• **WHAT TO DO**: Whenever a line in the listing contains "orthorhombic", copy that line.

[INPUT FOR THIS TASK]

| crystal | space group | case | experimental value | method | ΔH_f [eV per atom] |
|---|---|---|---|---|---|
| cubic CaPtSi | #198 | - | - | r²SCAN+rVV10 | -1.04 |
| trigonal CsPbBiS3 | #156 | - | - | r²SCAN+rVV10 | -0.84 |
| orthorhombic KCaIBr2 | #63 | - | - | r²SCAN+rVV10 | -2.05 |
| rhombohedral La4Pt3 | #167 | treated as non-magnetic | - | DFT (r2SCAN) | -1.13 |
| monoclinic TiO(SeO4) | #15 | - | - | r²SCAN+rVV10 | -1.79 |
| orthorhombic WI2F6 | #42 | - | - | optB86b-vdW | -2.14 |
| Ca3Au6Ga5 | Immm | - | - | DFT (r2SCAN) | -0.61 |
| monoclinic ordered In0.5Ga1.5O3 | #8 | - | - | r²SCAN+rVV10 | -2.06 |
| monoclinic TeOF2 | #4 | - | - | DFT (r2SCAN) | -1.82 |
| K2LaAu2Se2 | R-3m | - | - | DFT (r2SCAN) | -1.29 |
| RbBa(CO3)F | Imm2 | - | - | DFT (r2SCAN) | -2.56 |
| cotunnite-type ZrO2 | - | - | ZrO2 (monoclinic, P21/c): formation enthalpy -258.5 kcal/mol (298 K) | DFT (r2SCAN) | -3.65 |
| ScNbCo2Bi2 | I-42d | - | - | r²SCAN+rVV10 | -0.29 |
| monoclinic Nb2NF7 | #12 | - | - | r²SCAN+D4 | -2.98 |
| cubic Mg2PtCd | #225 | - | - | DFT (r2SCAN) | -0.53 |
| orthorhombic La3GaN | #74 | - | - | DFT (r2SCAN) | -0.96 |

[/INPUT FOR THIS TASK]

• **EXERCISE SOLUTION**:
| orthorhombic KCaIBr2 | #63 | - | - | r²SCAN+rVV10 | -2.05 |
| orthorhombic WI2F6 | #42 | - | - | optB86b-vdW | -2.14 |
| orthorhombic La3GaN | #74 | - | - | DFT (r2SCAN) | -0.96 |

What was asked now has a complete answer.